DIRECTIONS: List all lines of the data that include the string "conditions".

(EXERCISE MATERIALS)

We ran GGA-PBEsol on Ga2AlP3 (space group I-4m2) and found that its cell volume per atom is 20 Å^3/atom.
We ran GGA-PBE on ScPb$_{2}$TaO$_{6}$ (space group No. 25) (+1% uniaxial deformation along [001]) and found that its strain-induced change in total energy is 0.096 meV atom⁻¹ and its uniaxial stress (tension positive) is 0.407 GPa.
At the LDA level, Ba2AuCuAs2 (P-6m2) shows a density of electronic states g(E) within roughly 0.4 eV on either side of the Fermi level of 0.183 states/eV per atom.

First-principles data

Compound	Symmetry	System	Method	Remark	Energy of substitution [eV]
In3Ga3S2Te4	Cm	Zn substituting for Ga (site 2 of 3), 1 in 9	r2SCAN+SOC	doubtful: it includes the strain energy of another functional's geometry	0.75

Computed values

1. Ta3Mo (Fm-3m), neutral Mo vacancy, 32-atom cell, Ta-rich: SevenNet-0 (machine-learned potential) ΔEf 2.90 eV
2. monoclinic HfSn3S7Se (Cm, #8), neutral selenium antisite on the sulfur site (SeS) (site 2 of 7), relative to the pure elements, supercell of 24 atoms: rVV10 ΔEf 0.37 eV
3. GeSi3C3Sn (C2), neutral Si-on-Sn antisite, 32-atom cell, from the pure elements: GGA-PBEsol ΔEf -0.97 eV
4. monoclinic KBPO4F (Cc, #9), neutral phosphorus-site vacancy (VP), relative to the pure elements, supercell of 48 atoms: SevenNet-0 (machine-learned potential) ΔEf 11.14 eV
5. tetragonal IrNi8 (I4/mmm, #139), neutral hydrogen interstitial defect (H_i), 27-atom supercell, Ni-rich conditions: r²SCAN ΔEf 0.32 eV
6. monoclinic La2NiGeO6 (C2/m, #12), neutral nickel antisite on the lanthanum site (NiLa), relative to the pure elements, supercell of 30 atoms: r²SCAN (remark: not the ground state) ΔEf 8.39 eV
7. rhombohedral zirconium monophosphide (R3m, #160), neutral phosphorus-site vacancy (VP) (site 2 of 2), 28-atom supercell, P-rich conditions: r²SCAN ΔEf 3.91 eV
8. hexagonal AgGa3Al (P63mc, #186), neutral gallium-site vacancy (VGa) (next to 3 Ag and 9 Ga), relative to the pure elements, supercell of 40 atoms: HSE (remark: doubtful: it includes the strain energy of another functional's geometry) ΔEf 0.36 eV
9. tetragonal Cs2Sr2AsSb (P4mm, #99), neutral interstitial strontium (Sr_i), relative to the pure elements, supercell of 24 atoms: mBEEF (remark: doubtful: it includes the strain energy of another functional's geometry) ΔEf 2.07 eV
10. tetragonal WMoGeSi3 (P4/mmm, #123), neutral germanium antisite on the molybdenum site (GeMo), relative to the pure elements, supercell of 48 atoms: r²SCAN ΔEf 5.90 eV
11. tetragonal Ca2PdH4 (I4/mmm, #139), neutral copper interstitial defect (Cu_i), relative to the pure elements, supercell of 35 atoms: LDA (remark: doubtful: it includes the strain energy of another functional's geometry) ΔEf 0.71 eV
12. tetragonal VRuCoGa (P4mm, #99), neutral ruthenium-site vacancy (v_Ru), relative to the pure elements, supercell of 32 atoms: GGA-PBEsol ΔEf 1.66 eV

(End EXERCISE MATERIALS)

RESULT FOR THIS EXERCISE:
5. tetragonal IrNi8 (I4/mmm, #139), neutral hydrogen interstitial defect (H_i), 27-atom supercell, Ni-rich conditions: r²SCAN ΔEf 0.32 eV
7. rhombohedral zirconium monophosphide (R3m, #160), neutral phosphorus-site vacancy (VP) (site 2 of 2), 28-atom supercell, P-rich conditions: r²SCAN ΔEf 3.91 eV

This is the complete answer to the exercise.